What needs to be done |
From the entries below, copy exactly the lines from the one that contains "Si -5.048 4.272 8.982" through the one that contains "Si -1.196 6.459 10.761", both included, and only those.

Saved data entries:
*** Begin section ***

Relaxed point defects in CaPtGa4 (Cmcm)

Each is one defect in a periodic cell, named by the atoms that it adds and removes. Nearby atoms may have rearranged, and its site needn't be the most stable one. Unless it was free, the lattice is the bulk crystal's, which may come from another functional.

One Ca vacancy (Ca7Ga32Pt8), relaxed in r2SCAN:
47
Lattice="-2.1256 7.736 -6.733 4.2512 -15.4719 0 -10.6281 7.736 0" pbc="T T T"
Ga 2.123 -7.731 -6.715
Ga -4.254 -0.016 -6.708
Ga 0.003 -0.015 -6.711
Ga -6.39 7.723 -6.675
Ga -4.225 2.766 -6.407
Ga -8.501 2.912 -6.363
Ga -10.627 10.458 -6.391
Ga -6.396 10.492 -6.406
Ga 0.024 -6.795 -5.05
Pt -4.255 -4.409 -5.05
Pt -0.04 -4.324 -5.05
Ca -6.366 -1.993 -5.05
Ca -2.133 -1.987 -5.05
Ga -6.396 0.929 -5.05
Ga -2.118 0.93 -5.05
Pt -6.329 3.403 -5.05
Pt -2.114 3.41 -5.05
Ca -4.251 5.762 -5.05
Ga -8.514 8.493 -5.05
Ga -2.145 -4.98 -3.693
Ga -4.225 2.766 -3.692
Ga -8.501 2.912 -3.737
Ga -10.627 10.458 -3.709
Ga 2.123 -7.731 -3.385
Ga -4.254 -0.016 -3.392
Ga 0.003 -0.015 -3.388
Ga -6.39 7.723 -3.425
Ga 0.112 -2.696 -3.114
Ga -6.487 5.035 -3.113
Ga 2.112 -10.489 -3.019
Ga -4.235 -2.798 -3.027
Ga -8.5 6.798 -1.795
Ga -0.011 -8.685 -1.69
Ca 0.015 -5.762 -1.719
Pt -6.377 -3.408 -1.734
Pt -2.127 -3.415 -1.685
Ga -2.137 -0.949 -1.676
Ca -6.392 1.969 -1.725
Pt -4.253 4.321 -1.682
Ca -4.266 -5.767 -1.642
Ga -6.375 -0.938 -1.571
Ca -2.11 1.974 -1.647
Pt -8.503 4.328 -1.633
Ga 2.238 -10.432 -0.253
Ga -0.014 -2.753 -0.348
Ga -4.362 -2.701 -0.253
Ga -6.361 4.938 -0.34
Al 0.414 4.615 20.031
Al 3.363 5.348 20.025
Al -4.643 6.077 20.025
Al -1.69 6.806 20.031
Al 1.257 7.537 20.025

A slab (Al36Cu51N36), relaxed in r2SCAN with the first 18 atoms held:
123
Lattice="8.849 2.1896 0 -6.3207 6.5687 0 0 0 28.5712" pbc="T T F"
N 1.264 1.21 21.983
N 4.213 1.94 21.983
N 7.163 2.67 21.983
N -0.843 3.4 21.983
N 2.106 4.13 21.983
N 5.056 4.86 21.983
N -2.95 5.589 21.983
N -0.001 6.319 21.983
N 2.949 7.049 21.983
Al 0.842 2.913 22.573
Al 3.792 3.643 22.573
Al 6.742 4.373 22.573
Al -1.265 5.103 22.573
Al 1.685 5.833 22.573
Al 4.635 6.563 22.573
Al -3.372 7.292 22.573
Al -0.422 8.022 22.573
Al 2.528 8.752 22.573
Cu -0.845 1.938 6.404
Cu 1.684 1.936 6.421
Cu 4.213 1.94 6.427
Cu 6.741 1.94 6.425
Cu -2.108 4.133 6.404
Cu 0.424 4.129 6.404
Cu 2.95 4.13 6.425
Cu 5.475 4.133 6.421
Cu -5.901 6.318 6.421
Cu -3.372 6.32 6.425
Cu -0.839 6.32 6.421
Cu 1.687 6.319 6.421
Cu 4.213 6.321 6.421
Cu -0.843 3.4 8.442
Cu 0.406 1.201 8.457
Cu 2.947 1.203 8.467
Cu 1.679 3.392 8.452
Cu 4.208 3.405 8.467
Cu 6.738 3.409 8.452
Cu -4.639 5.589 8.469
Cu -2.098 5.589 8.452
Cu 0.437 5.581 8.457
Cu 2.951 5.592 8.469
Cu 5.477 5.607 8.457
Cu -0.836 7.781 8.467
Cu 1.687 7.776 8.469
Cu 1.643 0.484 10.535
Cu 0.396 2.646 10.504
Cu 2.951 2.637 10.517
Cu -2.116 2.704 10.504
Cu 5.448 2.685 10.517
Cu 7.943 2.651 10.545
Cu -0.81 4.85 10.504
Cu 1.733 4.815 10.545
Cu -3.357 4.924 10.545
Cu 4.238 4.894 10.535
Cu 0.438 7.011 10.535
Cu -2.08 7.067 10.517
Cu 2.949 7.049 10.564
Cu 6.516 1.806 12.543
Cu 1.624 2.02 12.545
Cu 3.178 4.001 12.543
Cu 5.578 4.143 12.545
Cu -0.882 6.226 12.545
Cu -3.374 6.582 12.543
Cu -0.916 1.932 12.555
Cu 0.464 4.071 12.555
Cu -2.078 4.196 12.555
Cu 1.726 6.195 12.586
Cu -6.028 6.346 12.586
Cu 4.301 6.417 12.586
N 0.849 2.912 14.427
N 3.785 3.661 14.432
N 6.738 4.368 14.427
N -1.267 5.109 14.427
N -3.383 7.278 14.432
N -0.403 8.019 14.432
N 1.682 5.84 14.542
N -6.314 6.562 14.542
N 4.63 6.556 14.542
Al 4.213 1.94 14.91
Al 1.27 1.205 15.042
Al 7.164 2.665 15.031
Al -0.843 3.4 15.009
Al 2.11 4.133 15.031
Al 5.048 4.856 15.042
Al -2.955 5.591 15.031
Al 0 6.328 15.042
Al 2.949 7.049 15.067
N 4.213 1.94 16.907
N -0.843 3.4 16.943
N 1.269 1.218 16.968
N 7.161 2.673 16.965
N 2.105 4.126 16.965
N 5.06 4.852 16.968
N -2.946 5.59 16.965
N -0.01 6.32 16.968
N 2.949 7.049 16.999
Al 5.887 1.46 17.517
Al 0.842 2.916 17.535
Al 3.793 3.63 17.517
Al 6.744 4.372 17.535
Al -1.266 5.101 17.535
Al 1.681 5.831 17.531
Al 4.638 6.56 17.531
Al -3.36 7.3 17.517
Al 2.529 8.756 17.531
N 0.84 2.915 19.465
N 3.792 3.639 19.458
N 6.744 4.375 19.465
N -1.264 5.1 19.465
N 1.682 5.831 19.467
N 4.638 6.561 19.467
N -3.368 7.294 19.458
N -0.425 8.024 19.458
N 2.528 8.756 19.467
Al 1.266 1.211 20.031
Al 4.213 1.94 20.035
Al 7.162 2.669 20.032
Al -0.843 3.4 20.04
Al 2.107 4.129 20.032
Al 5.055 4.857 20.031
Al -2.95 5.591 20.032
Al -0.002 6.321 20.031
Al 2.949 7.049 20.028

*** End section ***
*** Begin section ***

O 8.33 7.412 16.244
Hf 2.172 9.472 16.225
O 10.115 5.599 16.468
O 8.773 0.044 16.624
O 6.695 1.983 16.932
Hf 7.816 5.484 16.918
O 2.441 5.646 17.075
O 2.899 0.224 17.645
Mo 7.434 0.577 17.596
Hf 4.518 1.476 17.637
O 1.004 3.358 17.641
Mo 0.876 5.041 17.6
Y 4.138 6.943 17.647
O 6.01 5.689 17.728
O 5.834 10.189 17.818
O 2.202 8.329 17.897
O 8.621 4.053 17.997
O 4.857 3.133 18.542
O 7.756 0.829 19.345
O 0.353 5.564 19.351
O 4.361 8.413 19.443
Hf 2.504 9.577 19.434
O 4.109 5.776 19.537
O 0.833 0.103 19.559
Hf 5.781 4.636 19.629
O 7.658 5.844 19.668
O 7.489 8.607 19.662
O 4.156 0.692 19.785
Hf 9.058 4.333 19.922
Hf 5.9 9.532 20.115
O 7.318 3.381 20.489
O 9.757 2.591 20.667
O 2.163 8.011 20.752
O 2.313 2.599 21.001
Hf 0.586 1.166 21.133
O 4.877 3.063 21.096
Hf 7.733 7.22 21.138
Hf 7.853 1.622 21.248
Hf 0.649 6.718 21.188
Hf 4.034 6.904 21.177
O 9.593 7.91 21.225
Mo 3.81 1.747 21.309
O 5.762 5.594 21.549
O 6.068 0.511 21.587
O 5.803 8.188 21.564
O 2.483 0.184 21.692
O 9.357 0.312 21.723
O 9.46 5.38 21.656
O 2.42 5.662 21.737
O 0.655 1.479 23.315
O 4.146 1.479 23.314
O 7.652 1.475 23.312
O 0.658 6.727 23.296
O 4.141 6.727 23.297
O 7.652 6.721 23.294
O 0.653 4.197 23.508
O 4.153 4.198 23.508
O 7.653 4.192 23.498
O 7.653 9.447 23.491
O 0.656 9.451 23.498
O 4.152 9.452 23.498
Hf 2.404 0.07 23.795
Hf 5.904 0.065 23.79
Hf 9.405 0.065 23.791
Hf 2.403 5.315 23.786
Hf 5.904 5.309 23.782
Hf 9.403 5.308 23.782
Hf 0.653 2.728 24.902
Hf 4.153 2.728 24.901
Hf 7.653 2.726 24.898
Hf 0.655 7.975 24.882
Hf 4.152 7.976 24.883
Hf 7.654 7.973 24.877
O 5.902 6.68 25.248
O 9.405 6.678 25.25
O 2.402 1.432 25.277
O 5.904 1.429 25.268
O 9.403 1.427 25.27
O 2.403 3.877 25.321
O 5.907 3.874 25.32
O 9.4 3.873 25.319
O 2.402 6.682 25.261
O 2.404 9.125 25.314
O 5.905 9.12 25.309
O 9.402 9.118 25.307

*** End section ***
*** Begin section ***

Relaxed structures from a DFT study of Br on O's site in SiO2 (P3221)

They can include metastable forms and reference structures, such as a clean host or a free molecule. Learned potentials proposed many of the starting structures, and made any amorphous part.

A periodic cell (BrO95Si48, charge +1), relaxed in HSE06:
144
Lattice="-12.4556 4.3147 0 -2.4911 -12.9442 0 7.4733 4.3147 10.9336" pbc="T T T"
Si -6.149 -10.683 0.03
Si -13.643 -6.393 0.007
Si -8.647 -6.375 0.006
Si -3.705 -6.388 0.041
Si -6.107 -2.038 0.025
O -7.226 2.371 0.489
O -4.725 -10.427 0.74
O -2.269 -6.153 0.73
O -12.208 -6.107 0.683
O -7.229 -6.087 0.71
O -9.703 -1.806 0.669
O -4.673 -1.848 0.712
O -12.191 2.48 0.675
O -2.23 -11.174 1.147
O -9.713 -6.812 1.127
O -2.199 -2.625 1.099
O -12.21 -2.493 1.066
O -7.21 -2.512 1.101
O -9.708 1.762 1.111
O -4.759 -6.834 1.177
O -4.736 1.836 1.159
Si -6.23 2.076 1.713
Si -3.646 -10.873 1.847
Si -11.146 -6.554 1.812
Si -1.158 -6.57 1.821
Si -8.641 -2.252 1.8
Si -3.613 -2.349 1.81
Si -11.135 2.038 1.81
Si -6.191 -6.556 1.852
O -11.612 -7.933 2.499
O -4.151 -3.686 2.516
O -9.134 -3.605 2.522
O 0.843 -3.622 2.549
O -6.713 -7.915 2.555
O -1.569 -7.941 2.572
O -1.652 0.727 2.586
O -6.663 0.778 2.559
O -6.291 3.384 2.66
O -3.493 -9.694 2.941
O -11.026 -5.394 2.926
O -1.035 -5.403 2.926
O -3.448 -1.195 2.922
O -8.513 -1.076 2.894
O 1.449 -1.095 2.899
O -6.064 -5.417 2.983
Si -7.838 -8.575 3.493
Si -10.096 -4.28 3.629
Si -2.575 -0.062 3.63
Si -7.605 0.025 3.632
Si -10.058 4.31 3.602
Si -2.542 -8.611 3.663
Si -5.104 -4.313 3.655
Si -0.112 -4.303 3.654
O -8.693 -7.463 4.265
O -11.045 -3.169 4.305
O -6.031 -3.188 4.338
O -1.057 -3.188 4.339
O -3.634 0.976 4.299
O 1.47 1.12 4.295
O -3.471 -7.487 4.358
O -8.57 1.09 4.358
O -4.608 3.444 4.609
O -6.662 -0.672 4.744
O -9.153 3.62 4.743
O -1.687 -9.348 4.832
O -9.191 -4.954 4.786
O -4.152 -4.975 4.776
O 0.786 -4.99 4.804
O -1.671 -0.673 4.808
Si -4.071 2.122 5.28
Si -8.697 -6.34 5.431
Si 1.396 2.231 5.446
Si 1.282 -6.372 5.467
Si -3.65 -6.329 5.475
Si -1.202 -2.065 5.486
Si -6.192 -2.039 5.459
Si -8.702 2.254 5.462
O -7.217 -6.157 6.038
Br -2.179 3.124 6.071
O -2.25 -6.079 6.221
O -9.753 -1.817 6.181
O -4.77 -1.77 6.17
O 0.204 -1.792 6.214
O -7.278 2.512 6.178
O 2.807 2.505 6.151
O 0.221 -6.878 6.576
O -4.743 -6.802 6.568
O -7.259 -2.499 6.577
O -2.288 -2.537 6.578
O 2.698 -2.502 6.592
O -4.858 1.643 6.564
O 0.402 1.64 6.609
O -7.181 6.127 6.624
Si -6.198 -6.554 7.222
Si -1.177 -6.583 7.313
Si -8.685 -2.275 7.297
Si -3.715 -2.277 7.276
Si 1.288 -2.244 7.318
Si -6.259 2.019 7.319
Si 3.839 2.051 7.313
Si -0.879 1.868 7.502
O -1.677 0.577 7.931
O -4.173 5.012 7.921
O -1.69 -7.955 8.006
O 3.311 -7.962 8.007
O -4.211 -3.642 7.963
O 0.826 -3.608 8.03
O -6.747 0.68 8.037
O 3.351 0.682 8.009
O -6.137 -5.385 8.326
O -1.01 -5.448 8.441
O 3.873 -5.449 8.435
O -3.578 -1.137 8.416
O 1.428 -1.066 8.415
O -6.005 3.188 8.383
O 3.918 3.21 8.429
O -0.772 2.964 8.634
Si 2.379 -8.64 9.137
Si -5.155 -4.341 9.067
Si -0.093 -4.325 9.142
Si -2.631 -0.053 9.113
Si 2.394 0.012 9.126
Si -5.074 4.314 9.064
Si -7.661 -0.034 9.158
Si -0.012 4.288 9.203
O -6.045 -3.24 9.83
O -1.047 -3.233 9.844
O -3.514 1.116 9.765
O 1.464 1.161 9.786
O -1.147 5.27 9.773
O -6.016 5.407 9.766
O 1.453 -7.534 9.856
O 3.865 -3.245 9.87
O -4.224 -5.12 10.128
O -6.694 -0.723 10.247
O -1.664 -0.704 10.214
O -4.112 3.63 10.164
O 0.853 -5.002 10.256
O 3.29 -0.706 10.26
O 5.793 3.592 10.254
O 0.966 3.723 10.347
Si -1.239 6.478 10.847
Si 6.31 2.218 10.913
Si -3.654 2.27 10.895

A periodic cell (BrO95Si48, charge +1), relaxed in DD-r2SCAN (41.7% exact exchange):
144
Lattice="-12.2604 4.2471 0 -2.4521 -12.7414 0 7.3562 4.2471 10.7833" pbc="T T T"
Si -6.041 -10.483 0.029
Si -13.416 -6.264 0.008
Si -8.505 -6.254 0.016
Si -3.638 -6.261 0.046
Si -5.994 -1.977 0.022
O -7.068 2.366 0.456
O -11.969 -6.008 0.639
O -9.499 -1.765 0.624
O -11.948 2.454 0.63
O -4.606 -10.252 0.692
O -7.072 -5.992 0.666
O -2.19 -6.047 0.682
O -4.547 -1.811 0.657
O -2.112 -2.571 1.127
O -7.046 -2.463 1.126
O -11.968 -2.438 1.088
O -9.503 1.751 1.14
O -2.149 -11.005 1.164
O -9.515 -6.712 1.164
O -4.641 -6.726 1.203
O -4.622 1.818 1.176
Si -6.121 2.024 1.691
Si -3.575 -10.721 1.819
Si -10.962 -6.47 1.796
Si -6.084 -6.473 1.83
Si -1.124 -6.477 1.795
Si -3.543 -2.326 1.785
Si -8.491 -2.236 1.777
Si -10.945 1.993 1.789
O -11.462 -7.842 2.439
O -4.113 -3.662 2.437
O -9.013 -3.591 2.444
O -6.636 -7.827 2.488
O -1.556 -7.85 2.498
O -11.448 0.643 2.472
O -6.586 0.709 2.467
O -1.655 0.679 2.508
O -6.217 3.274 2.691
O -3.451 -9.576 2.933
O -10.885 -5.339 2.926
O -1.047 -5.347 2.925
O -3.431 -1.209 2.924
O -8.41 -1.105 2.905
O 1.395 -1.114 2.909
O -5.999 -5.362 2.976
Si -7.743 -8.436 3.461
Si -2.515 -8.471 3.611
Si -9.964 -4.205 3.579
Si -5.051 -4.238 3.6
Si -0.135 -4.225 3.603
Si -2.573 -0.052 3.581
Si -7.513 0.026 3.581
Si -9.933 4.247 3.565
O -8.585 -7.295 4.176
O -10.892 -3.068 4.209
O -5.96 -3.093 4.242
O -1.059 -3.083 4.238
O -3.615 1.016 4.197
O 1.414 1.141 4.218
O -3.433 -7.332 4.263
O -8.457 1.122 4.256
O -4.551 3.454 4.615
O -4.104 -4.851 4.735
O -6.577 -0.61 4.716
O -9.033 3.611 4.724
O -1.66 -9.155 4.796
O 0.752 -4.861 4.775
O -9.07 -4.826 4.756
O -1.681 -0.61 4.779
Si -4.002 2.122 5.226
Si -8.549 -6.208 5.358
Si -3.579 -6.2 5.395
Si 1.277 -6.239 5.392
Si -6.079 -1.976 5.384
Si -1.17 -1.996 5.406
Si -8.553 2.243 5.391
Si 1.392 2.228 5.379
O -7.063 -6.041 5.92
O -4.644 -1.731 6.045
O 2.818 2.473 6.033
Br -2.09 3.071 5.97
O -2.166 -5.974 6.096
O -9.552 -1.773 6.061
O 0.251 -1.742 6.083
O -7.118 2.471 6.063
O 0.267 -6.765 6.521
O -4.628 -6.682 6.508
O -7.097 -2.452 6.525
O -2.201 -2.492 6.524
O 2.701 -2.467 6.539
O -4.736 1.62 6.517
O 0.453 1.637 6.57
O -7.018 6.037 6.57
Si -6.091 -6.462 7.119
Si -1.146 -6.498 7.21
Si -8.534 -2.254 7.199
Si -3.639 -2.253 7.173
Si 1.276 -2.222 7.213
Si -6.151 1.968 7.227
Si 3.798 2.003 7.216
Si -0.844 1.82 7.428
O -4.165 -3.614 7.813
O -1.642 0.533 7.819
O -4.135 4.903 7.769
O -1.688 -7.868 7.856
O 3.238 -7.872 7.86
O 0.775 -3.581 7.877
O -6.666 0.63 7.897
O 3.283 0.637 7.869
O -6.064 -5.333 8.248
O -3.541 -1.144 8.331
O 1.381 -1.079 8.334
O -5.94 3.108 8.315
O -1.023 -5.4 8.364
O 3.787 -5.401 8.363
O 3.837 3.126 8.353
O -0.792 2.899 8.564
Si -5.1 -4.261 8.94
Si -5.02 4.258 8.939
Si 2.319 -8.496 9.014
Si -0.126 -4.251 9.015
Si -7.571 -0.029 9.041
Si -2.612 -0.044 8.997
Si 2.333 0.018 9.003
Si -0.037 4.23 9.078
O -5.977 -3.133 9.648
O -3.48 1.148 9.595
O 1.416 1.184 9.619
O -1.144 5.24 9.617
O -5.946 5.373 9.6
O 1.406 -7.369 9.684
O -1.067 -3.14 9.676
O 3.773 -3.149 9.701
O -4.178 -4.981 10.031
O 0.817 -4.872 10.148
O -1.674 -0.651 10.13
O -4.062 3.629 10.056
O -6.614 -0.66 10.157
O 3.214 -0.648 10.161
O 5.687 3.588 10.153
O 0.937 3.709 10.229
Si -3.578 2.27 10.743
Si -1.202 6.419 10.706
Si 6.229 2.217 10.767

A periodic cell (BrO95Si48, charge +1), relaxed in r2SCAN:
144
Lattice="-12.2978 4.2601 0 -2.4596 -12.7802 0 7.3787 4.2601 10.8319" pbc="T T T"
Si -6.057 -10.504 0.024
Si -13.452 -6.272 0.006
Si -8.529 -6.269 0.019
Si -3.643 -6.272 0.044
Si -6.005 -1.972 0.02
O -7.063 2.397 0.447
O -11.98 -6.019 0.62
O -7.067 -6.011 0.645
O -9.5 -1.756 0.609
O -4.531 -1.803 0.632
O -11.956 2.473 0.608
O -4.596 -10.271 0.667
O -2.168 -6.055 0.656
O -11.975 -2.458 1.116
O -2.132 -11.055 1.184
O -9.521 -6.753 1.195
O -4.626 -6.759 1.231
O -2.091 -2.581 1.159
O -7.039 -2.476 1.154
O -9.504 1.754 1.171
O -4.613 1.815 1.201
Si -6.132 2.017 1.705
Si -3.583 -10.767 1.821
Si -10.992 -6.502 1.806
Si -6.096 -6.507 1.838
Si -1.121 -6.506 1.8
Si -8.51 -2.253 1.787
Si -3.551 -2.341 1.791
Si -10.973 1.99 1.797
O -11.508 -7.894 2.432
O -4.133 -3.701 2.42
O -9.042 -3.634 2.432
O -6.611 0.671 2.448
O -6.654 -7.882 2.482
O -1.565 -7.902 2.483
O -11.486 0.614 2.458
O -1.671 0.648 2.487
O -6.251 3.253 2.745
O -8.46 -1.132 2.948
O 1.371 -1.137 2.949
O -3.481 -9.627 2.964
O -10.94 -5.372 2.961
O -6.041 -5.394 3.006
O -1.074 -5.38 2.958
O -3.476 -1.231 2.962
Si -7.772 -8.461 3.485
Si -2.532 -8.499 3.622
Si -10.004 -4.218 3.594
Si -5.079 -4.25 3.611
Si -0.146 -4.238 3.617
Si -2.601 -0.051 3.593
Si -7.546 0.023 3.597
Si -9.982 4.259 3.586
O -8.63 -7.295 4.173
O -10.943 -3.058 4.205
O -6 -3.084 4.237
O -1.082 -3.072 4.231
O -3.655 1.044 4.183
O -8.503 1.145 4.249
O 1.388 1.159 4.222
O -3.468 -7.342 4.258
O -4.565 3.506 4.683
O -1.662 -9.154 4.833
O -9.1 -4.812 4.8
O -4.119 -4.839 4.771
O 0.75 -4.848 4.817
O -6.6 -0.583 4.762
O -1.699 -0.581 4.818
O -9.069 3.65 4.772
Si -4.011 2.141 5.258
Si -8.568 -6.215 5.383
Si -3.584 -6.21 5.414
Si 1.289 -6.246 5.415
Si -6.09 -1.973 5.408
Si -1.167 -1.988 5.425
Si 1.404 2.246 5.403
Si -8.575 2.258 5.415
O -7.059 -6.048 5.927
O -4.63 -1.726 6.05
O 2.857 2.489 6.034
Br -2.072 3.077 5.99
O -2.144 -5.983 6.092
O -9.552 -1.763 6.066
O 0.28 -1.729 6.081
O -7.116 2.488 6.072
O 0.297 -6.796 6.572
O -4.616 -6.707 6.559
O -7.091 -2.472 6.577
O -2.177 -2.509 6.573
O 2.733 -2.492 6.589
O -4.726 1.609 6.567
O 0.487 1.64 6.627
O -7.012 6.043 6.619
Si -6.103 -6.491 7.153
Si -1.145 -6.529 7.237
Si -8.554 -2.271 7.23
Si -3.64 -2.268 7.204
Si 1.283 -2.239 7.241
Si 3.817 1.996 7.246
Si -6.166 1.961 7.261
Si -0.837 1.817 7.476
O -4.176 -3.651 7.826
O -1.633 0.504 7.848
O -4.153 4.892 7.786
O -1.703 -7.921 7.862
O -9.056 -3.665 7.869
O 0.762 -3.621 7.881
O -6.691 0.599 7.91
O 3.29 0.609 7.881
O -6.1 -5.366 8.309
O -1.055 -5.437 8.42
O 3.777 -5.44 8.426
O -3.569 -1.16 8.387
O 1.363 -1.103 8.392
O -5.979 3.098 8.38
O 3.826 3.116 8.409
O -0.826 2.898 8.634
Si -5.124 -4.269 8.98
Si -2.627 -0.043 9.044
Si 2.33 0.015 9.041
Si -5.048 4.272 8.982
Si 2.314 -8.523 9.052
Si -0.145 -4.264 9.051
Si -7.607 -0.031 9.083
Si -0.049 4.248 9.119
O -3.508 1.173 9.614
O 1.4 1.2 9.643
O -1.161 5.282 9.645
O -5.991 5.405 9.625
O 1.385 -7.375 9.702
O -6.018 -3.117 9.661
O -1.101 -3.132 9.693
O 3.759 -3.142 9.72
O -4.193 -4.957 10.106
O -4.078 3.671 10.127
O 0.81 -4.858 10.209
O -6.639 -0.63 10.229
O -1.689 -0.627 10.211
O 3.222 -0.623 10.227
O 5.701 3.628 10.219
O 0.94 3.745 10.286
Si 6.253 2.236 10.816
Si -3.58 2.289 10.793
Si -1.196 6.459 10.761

*** End section ***

Finished exercise |
Si -5.048 4.272 8.982
Si 2.314 -8.523 9.052
Si -0.145 -4.264 9.051
Si -7.607 -0.031 9.083
Si -0.049 4.248 9.119
O -3.508 1.173 9.614
O 1.4 1.2 9.643
O -1.161 5.282 9.645
O -5.991 5.405 9.625
O 1.385 -7.375 9.702
O -6.018 -3.117 9.661
O -1.101 -3.132 9.693
O 3.759 -3.142 9.72
O -4.193 -4.957 10.106
O -4.078 3.671 10.127
O 0.81 -4.858 10.209
O -6.639 -0.63 10.229
O -1.689 -0.627 10.211
O 3.222 -0.623 10.227
O 5.701 3.628 10.219
O 0.94 3.745 10.286
Si 6.253 2.236 10.816
Si -3.58 2.289 10.793
Si -1.196 6.459 10.761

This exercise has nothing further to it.